▸ **About this exercise**: Each line of the material below should be retyped precisely as it appears.

▸ **Provided material**:
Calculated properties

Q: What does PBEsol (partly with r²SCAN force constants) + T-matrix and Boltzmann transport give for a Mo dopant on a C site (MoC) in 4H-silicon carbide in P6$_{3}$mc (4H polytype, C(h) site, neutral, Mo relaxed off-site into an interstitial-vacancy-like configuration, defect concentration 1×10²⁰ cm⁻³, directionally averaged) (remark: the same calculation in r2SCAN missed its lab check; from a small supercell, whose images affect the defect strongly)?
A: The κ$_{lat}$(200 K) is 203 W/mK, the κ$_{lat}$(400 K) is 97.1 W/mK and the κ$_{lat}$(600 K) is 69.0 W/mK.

▸ **Your response**:
Calculated properties

Q: What does PBEsol (partly with r²SCAN force constants) + T-matrix and Boltzmann transport give for a Mo dopant on a C site (MoC) in 4H-silicon carbide in P6$_{3}$mc (4H polytype, C(h) site, neutral, Mo relaxed off-site into an interstitial-vacancy-like configuration, defect concentration 1×10²⁰ cm⁻³, directionally averaged) (remark: the same calculation in r2SCAN missed its lab check; from a small supercell, whose images affect the defect strongly)?
A: The κ$_{lat}$(200 K) is 203 W/mK, the κ$_{lat}$(400 K) is 97.1 W/mK and the κ$_{lat}$(600 K) is 69.0 W/mK.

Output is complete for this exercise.